# INSTRUCTIONS TO FOLLOW:
Both the line below containing "strontium calcium copper" and the line containing "Ru-Cu-Al compound RuCuAl4", along with every line between them, should be repeated exactly; no other line belongs in the answer.

# SOURCE INFORMATION:

·····

Crystal  Space group  System  Theory  Remark  Result
lithium cobalt titanium oxide (Li2CoTiO4)  No. 12  -  PBE  -  B0 117 GPa
NiCu2  Fm-3m  (111) surface, 19.0 Å film  r2SCAN  doubtful: it includes the strain energy of another functional's geometry  γ_surf 1.2 J m-2
W2Mo2S3Se5  P3m1  neutral S-on-Mo antisite (next to 6 Se), 36-atom cell, from the pure elements  PET-OMat-S+D3(BJ) (machine-learned potential)  -  defect formation energy 4.5 eV
GaAlAsSb  P3m1  (11-20) surface, 8.5 Å film  LDA  -  theoretical minimum vertical band gap 1.048 eV
HgSiN2 (11-20)  No. 156  4.7 Å film  LDA  doubtful: it includes the strain energy of another functional's geometry  γ_surf 0.8 J m-2
barium strontium fluoride (Ba3SrF8)  No. 221  -  PBEsol  -  polycrystalline longitudinal elastic wave velocity vl 4.559 km s⁻¹; polycrystalline shear wave velocity 2.375 km s⁻¹; elastic Debye temperature θD 299.8 K
calcium zirconium sulfide (CaZrS3)  No. 62  -  LDA  doubtful: it includes the strain energy of another functional's geometry  E_form -1.9 eV per atom
Al2SeS  No. 160  2D form, 1 layer  HSE06@PBE  -  theoretical band-gap energy 2.8 eV
tungsten chromium molybdenum nitride (W4CrMoN6)  No. 1  -  PET-OMat-S (machine-learned potential)  -  Voigt–Reuss–Hill shear modulus 134.0 GPa; isotropic Young's modulus in the Voigt–Reuss–Hill (VRH) scheme 356.1 GPa; highest Γ-point phonon frequency of the simulation cell 622.6 1/cm; energy of mixing ΔE_mix (reference states: W2MoN3 and W2CrN3, both in space group Cm) -2.776 meV/atom; Hill-averaged Poisson ratio 0.329; polycrystalline longitudinal elastic wave velocity vl 6.277 km s⁻¹
1T-VS2  -  -  LDA  -  E_form -1.1 eV per atom
tantalum niobium nitride (TaNbN2)  No. 25  neutral Nb on the Ta site (Nb_Ta), 32-atom cell  PBE  -  density of states within about 0.4 eV of the Fermi energy 0.093 states/eV per atom
Al3In  Pm-3m  -  r2SCAN  -  density of states within about 0.4 eV of the Fermi energy 0.417 states/eV per atom
barium tin lead oxide (Ba2SnPbO6)  No. 87  -  PBE  -  CBM effective mass 0.33 mₑ
Sb4S3Te3  -  neutral S vacancy (3-fold site) in a sheet, 20-atom cell  r2SCAN+D3(BJ)  -  conduction band minimum below the vacuum level 4.5 eV
zirconium nitride (Zr2N)  No. 136  O replacing N (O_N), 1 in 8  LDA  doubtful: it includes the strain energy of another functional's geometry  substitution energy E_sub -1.5 eV
strontium calcium copper oxide (SrCaCu2O4)  No. 123  neutral vacant Ca site (Va_Ca), 32-atom cell  PBEsol  -  density of states within about 0.4 eV of the Fermi energy 0.355 states/eV per atom
Ru-Cu-Al compound RuCuAl4  No. 97  (100) face, 5.9 Å film  LDA  doubtful: it includes the strain energy of another functional's geometry  γ_surf 2.0 J m-2
titanium vanadium silicide (TiVSi4)  No. 11  (010) face, 5.3 Å film  PBE  -  density of states within about 0.2 eV of the Fermi energy 0.591 states/eV per atom
barium gallium arsenide (BaGa2As2)  No. 14  (010) face, 20.2 Å film  PBE  -  γ_surf 0.7 J m-2
Al2GaAs3  P3m1  (11-20) surface, 8.0 Å film  SCAN  -  ionisation energy 5.5 eV
C  Fd-3m  (111) surface, 12.3 Å film, hydrogen-capped  PBEsol  -  conduction band minimum below the vacuum level 0.8 eV
Ti2AlC MAX phase  -  -  LAK  -  density of states within about 0.4 eV of the Fermi energy 0.331 states/eV per atom
Mo2TeS3  -  sheet  SCAN  -  conduction band minimum below the vacuum level 4.0 eV
B1 HfC (001)  -  11.5 Å film  vdW-DF2  -  density of states within about 0.2 eV of the Fermi energy 0.148 states/eV per atom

·····

# WRITTEN SOLUTION:
strontium calcium copper oxide (SrCaCu2O4)  No. 123  neutral vacant Ca site (Va_Ca), 32-atom cell  PBEsol  -  density of states within about 0.4 eV of the Fermi energy 0.355 states/eV per atom
Ru-Cu-Al compound RuCuAl4  No. 97  (100) face, 5.9 Å film  LDA  doubtful: it includes the strain energy of another functional's geometry  γ_surf 2.0 J m-2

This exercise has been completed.